Task requirements: Copy word for word, please, the lines of the entries below running from the one containing "Cauchy shear stress at 28% shear strain: 17.7" to the one containing "Cauchy shear stress at 14% shear strain: 4.65", both ends included.

Saved data entries
= = = =
MoSi<sub>2</sub> (space group I4/mmm), C11b structure, in shear on (001) along [110], other stresses relaxed
functional: DFT-PBEsol
Cauchy shear stress at 21% shear strain: 34.1 GPa
Cauchy shear stress at 24.5% shear strain: 35.3 GPa
Cauchy shear stress at 28% shear strain: 34.5 GPa

Ta (space group Im-3m), in shear on (123) along [11-1], other stresses relaxed
functional: DFT-r2SCAN
Cauchy shear stress at 24.5% shear strain: 9.40 GPa
Cauchy shear stress at 24.9% shear strain: 9.21 GPa
Cauchy shear stress at 25.4% shear strain: 9.00 GPa
Cauchy shear stress at 26.2% shear strain: 8.13 GPa

GaN (space group P6<sub>3</sub>mc), ordered In-for-Ga substitution (1 per 6 Ga sites), wurtzite structure, neutral Ga5InN6 cell of symmetry P31m, in shear on (10-10) along [-12-10], other stresses relaxed
functional: DFT-r2SCAN
Cauchy shear stress at 21% shear strain: 16.4 GPa
Cauchy shear stress at 24.5% shear strain: 17.5 GPa
Cauchy shear stress at 28% shear strain: 17.7 GPa
Cauchy shear stress at 31.5% shear strain: 17.2 GPa

Si (space group Fd-3m), ordered In-for-Si substitution (1 per 16 Si sites), neutral Si15In cell of symmetry F-43m, in shear on (111) along [11-2], other stresses relaxed
functional: DFT-r2SCAN
Cauchy shear stress at 42% shear strain: 7.15 GPa

NbLiO<sub>3</sub> (space group R3c), LiNbO3-type structure, in shear on (0001) along [-1100], other stresses relaxed
functional: RPBE
remark: the structure may change to another form before the highest stress
Cauchy shear stress at 14% shear strain: 4.65 GPa
Cauchy shear stress at 15.8% shear strain: 4.67 GPa
Cauchy shear stress at 17.5% shear strain: 4.85 GPa
Cauchy shear stress at 21% shear strain: 5.07 GPa
Cauchy shear stress at 22.8% shear strain: 4.92 GPa
Cauchy shear stress at 24.5% shear strain: 1.77 GPa

Ir (space group Fm-3m), in shear on (110) along [1-10], other stresses relaxed
functional: DFT-PBEsol
Cauchy shear stress at 1.4% shear strain: 2.72 GPa
Cauchy shear stress at 3.5% shear strain: 6.81 GPa
Cauchy shear stress at 7% shear strain: 13.4 GPa
Cauchy shear stress at 10.5% shear strain: 19.4 GPa

TaN (space group P-6m2), WC-type structure, under a constant hydrostatic pressure of 4 GPa, in shear on (0001) along [1-100], other stresses relaxed, stress and strain counted from the hydrostatic state
functional: DFT-r2SCAN
Cauchy shear stress at 17.5% shear strain: 30.0 GPa
Cauchy shear stress at 19.2% shear strain: 29.0 GPa
Cauchy shear stress at 21% shear strain: 27.4 GPa

CoSi2 (space group Fm-3m), fluorite-type structure, under a constant hydrostatic pressure of 8 GPa, in shear on (001) along [110], other stresses relaxed, stress and strain counted from the hydrostatic state
functional: DFT-r2SCAN
remark: past the first instability in r2SCAN
Cauchy shear stress at 14% shear strain: 12.4 GPa
Cauchy shear stress at 15.8% shear strain: 12.6 GPa
Cauchy shear stress at 16.6% shear strain: 12.7 GPa
Cauchy shear stress at 17.5% shear strain: 13.5 GPa
Cauchy shear stress at 21% shear strain: 18.0 GPa
Cauchy shear stress at 24.5% shear strain: 22.3 GPa

Ge (space group Fd-3m), in shear on (001) along [100], other stresses relaxed
functional: DFT-PBEsol
Cauchy shear stress at 21% shear strain: 8.45 GPa
Cauchy shear stress at 22.8% shear strain: 8.34 GPa
Cauchy shear stress at 24.5% shear strain: 8.07 GPa

AlN (space group P6<sub>3</sub>mc), wurtzite structure, in shear on (11-20) along [0001], other stresses relaxed
functional: RPBE
Cauchy shear stress at 21% shear strain: 21.3 GPa
Cauchy shear stress at 24.5% shear strain: 23.8 GPa

Rh (space group Fm-3m), under a constant hydrostatic tension of 2 GPa, in shear on (111) along [11-2], other stresses relaxed, stress and strain counted from the hydrostatic state
functional: DFT-PBEsol
Cauchy shear stress at 15.6% shear strain: 13.5 GPa
Cauchy shear stress at 17.5% shear strain: 13.3 GPa
Cauchy shear stress at 21% shear strain: 11.4 GPa

TiBaO<sub>3</sub> (space group P4mm), tetragonal perovskite structure, in shear on (010) along [001], other stresses relaxed
functional: DFT-PBEsol
remark: in r2SCAN the structure is unstable, or nearly so, even before it's strained
Cauchy shear stress at 1.4% shear strain: 1.10 GPa
Cauchy shear stress at 1.92% shear strain: 1.65 GPa
Cauchy shear stress at 2.4% shear strain: 2.21 GPa
Cauchy shear stress at 3.5% shear strain: 3.28 GPa
Cauchy shear stress at 7% shear strain: 6.58 GPa
Cauchy shear stress at 10.5% shear strain: 9.15 GPa

GaAs (space group F-43m), in shear on (111) along [11-2], other stresses relaxed
functional: RPBE
Cauchy shear stress at 21% shear strain: 4.64 GPa
Cauchy shear stress at 24.5% shear strain: 4.98 GPa
Cauchy shear stress at 28% shear strain: 5.20 GPa
Cauchy shear stress at 31.5% shear strain: 5.26 GPa
Cauchy shear stress at 35% shear strain: 5.23 GPa
Cauchy shear stress at 38.5% shear strain: 5.16 GPa

InP (space group F-43m), under a constant hydrostatic tension of 2 GPa, in shear on (111) along [11-2], other stresses relaxed, stress and strain counted from the hydrostatic state
functional: DFT-r2SCAN
Cauchy shear stress at 42% shear strain: 5.17 GPa
Cauchy shear stress at 45.5% shear strain: 5.15 GPa
Cauchy shear stress at 49% shear strain: 5.00 GPa

AlRu (space group Pm-3m), under a constant hydrostatic pressure of 4 GPa, in shear on (110) along [001], other stresses relaxed, stress and strain counted from the hydrostatic state
functional: RPBE
remark: past the first instability in r2SCAN
Cauchy shear stress at 21% shear strain: 17.4 GPa
Cauchy shear stress at 22.7% shear strain: 17.5 GPa
Cauchy shear stress at 24.5% shear strain: 17.4 GPa
Cauchy shear stress at 28% shear strain: 16.9 GPa

W (space group Im-3m), in shear on (112) along [11-1], other stresses relaxed
functional: DFT-PBEsol
Cauchy shear stress at 21% shear strain: 22.2 GPa
Cauchy shear stress at 24.5% shear strain: 23.9 GPa
Cauchy shear stress at 28% shear strain: 25.3 GPa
= = = =
Task result:
Cauchy shear stress at 28% shear strain: 17.7 GPa
Cauchy shear stress at 31.5% shear strain: 17.2 GPa

Si (space group Fd-3m), ordered In-for-Si substitution (1 per 16 Si sites), neutral Si15In cell of symmetry F-43m, in shear on (111) along [11-2], other stresses relaxed
functional: DFT-r2SCAN
Cauchy shear stress at 42% shear strain: 7.15 GPa

NbLiO<sub>3</sub> (space group R3c), LiNbO3-type structure, in shear on (0001) along [-1100], other stresses relaxed
functional: RPBE
remark: the structure may change to another form before the highest stress
Cauchy shear stress at 14% shear strain: 4.65 GPa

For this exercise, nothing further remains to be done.